#### Work task
Each line below needs to be printed again exactly.

Stored data

BEGIN

Surrogate-model predictions

surrogate HSE06 gives a nitrogen-on-oxygen substitution neighboring interstitial manganese (N_O–Mnᵢ) in ferroelectric orthorhombic HfO₂ a binding energy (positive if they attract) (N_O(-1) + Mn_i(-3) → N_O–Mn_i(-4)) of -0.15 eV. ML-HSE06 predicts that a substitutional tungsten atom neighboring interstitial copper (W_Si–Cuᵢ) in Si-I has a binding energy (positive if they attract) (W_Si(+1) + Cu_i(+1) → W_Si–Cu_i(+2)) of 0.01 eV. ML-HSE06 gives As on N's site next to a vacancy of N in wurtzite AlN (P63mc) a binding energy (positive if they attract) (between neutral defects) of 0.94 eV. ML-predicted HSE06 predicts that a boron-on-indium substitution neighboring a carbon-on-phosphorus substitution (B_In–C_P) in ZB InP has a binding energy (positive if they attract) (B_In(0) + C_P(-1) → B_In–C_P(-1)) of -0.23 eV. surrogate HSE06 gives a silicon-on-nitrogen antisite neighboring a tin-on-silicon substitution (Si_N–Sn_Si) in beta-Si₃N₄ a binding energy (positive if they attract) (Si_N(-1) + Sn_Si(0) → Si_N–Sn_Si(-1)) of 1.93 eV. surrogate HSE06 predicts that an yttrium-on-copper substitution neighboring interstitial hydrogen (Y_Cu–Hᵢ) in cuprite Cu₂O has a binding energy (positive if they attract) (between neutral defects) of 0.7 eV. ML-predicted r2SCAN gives P migration by the interstitial mechanism in GaN (P63mc) (wurtzite, charge +1) a migration barrier of 1.18 eV. surrogate HSE06 gives interstitial beryllium neighboring interstitial manganese (Beᵢ–Mnᵢ) in β-Ga₂O₃ (remark: shallow levels aren't counted) a transition level above valence band (+3/+2) of 2.86 eV. surrogate HSE06 predicts that Hf on Y's site next to interstitial Mn in cubic Y2O3 (Ia-3) (remark: shallow levels aren't counted) has a transition level above valence band (0/-1) of 5.36 eV. surrogate HSE06 predicts that a gallium-on-zinc substitution neighboring an yttrium-on-zinc substitution (Ga_Zn–Y_Zn) in wurtzite ZnO has a binding energy (positive if they attract) (Ga_Zn(+1) + Y_Zn(+1) → Ga_Zn–Y_Zn(+2)) of -0.43 eV. surrogate HSE06 predicts that a phosphorus-on-oxygen substitution neighboring interstitial manganese (P_O–Mnᵢ) in rutile GeO₂ (remark: shallow levels aren't counted) has a transition level below conduction band (+8/+6) of 3.57 eV. ML-estimated HSE06 gives an arsenic-on-titanium substitution neighboring a germanium-on-titanium substitution (As_Ti–Ge_Ti) in rutile (TiO₂) a binding energy (positive if they attract) (Fermi level at the host's own trapped hole's level) of 0.04 eV.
A machine-learned model estimated all of the following values to approximate the stated functional; they are not calculations or measurements. Some random noise has been added.

Estimated HSE06 neutral-pair binding energy (positive when the pair is more stable than its separate neutral parts) for a single Ta atom replacing Ti paired with interstitial Nb at nearest-neighbour distance in TiO2 (P42/mnm): -0.3 eV.
Result for Cu(111) bonded to MoO2(-101) (tugarinovite structure) with 4.9 Al atoms per square nanometre in between (remark: this method has passed no lab check, and failed one on pairs that react), estimated r2SCAN+rVV10 level, relaxed work of separation (impurity left on the energetically preferred surface): about 2.0 J/m2.
System: C occupying one Ge site at the plane of contact between WSi2 and Ge(110) (remark: an idealized interface); functional: estimated r2SCAN; segregation energy per dopant atom: about -0.8 eV.
Estimated HSE06 | the C_i defect with one Cl atom in an interstitial position as its nearest neighbour in SnO | pairing energy (isolated neutral defects minus neutral pair, positive if bound) | about 0.6 eV
Turning to the defect in germanium made by adding W at an interstitial site to a vacancy whose nearest neighbours include four Sn (remark: all defects neutral), the estimated HSE06 interstitial-to-cluster binding energy amounts to about 1.9 eV.
In this work, the solute segregation energy (energy with the dopant at its preferred interface site less that with it in the semiconductor) for Cl at an interstitial site where LaPd3 meets SiGe(001) (remark: an idealized interface) at the estimated r2SCAN level is -3.9 eV.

END

#### Solution to this problem
Surrogate-model predictions

surrogate HSE06 gives a nitrogen-on-oxygen substitution neighboring interstitial manganese (N_O–Mnᵢ) in ferroelectric orthorhombic HfO₂ a binding energy (positive if they attract) (N_O(-1) + Mn_i(-3) → N_O–Mn_i(-4)) of -0.15 eV. ML-HSE06 predicts that a substitutional tungsten atom neighboring interstitial copper (W_Si–Cuᵢ) in Si-I has a binding energy (positive if they attract) (W_Si(+1) + Cu_i(+1) → W_Si–Cu_i(+2)) of 0.01 eV. ML-HSE06 gives As on N's site next to a vacancy of N in wurtzite AlN (P63mc) a binding energy (positive if they attract) (between neutral defects) of 0.94 eV. ML-predicted HSE06 predicts that a boron-on-indium substitution neighboring a carbon-on-phosphorus substitution (B_In–C_P) in ZB InP has a binding energy (positive if they attract) (B_In(0) + C_P(-1) → B_In–C_P(-1)) of -0.23 eV. surrogate HSE06 gives a silicon-on-nitrogen antisite neighboring a tin-on-silicon substitution (Si_N–Sn_Si) in beta-Si₃N₄ a binding energy (positive if they attract) (Si_N(-1) + Sn_Si(0) → Si_N–Sn_Si(-1)) of 1.93 eV. surrogate HSE06 predicts that an yttrium-on-copper substitution neighboring interstitial hydrogen (Y_Cu–Hᵢ) in cuprite Cu₂O has a binding energy (positive if they attract) (between neutral defects) of 0.7 eV. ML-predicted r2SCAN gives P migration by the interstitial mechanism in GaN (P63mc) (wurtzite, charge +1) a migration barrier of 1.18 eV. surrogate HSE06 gives interstitial beryllium neighboring interstitial manganese (Beᵢ–Mnᵢ) in β-Ga₂O₃ (remark: shallow levels aren't counted) a transition level above valence band (+3/+2) of 2.86 eV. surrogate HSE06 predicts that Hf on Y's site next to interstitial Mn in cubic Y2O3 (Ia-3) (remark: shallow levels aren't counted) has a transition level above valence band (0/-1) of 5.36 eV. surrogate HSE06 predicts that a gallium-on-zinc substitution neighboring an yttrium-on-zinc substitution (Ga_Zn–Y_Zn) in wurtzite ZnO has a binding energy (positive if they attract) (Ga_Zn(+1) + Y_Zn(+1) → Ga_Zn–Y_Zn(+2)) of -0.43 eV. surrogate HSE06 predicts that a phosphorus-on-oxygen substitution neighboring interstitial manganese (P_O–Mnᵢ) in rutile GeO₂ (remark: shallow levels aren't counted) has a transition level below conduction band (+8/+6) of 3.57 eV. ML-estimated HSE06 gives an arsenic-on-titanium substitution neighboring a germanium-on-titanium substitution (As_Ti–Ge_Ti) in rutile (TiO₂) a binding energy (positive if they attract) (Fermi level at the host's own trapped hole's level) of 0.04 eV.
A machine-learned model estimated all of the following values to approximate the stated functional; they are not calculations or measurements. Some random noise has been added.

Estimated HSE06 neutral-pair binding energy (positive when the pair is more stable than its separate neutral parts) for a single Ta atom replacing Ti paired with interstitial Nb at nearest-neighbour distance in TiO2 (P42/mnm): -0.3 eV.
Result for Cu(111) bonded to MoO2(-101) (tugarinovite structure) with 4.9 Al atoms per square nanometre in between (remark: this method has passed no lab check, and failed one on pairs that react), estimated r2SCAN+rVV10 level, relaxed work of separation (impurity left on the energetically preferred surface): about 2.0 J/m2.
System: C occupying one Ge site at the plane of contact between WSi2 and Ge(110) (remark: an idealized interface); functional: estimated r2SCAN; segregation energy per dopant atom: about -0.8 eV.
Estimated HSE06 | the C_i defect with one Cl atom in an interstitial position as its nearest neighbour in SnO | pairing energy (isolated neutral defects minus neutral pair, positive if bound) | about 0.6 eV
Turning to the defect in germanium made by adding W at an interstitial site to a vacancy whose nearest neighbours include four Sn (remark: all defects neutral), the estimated HSE06 interstitial-to-cluster binding energy amounts to about 1.9 eV.
In this work, the solute segregation energy (energy with the dopant at its preferred interface site less that with it in the semiconductor) for Cl at an interstitial site where LaPd3 meets SiGe(001) (remark: an idealized interface) at the estimated r2SCAN level is -3.9 eV.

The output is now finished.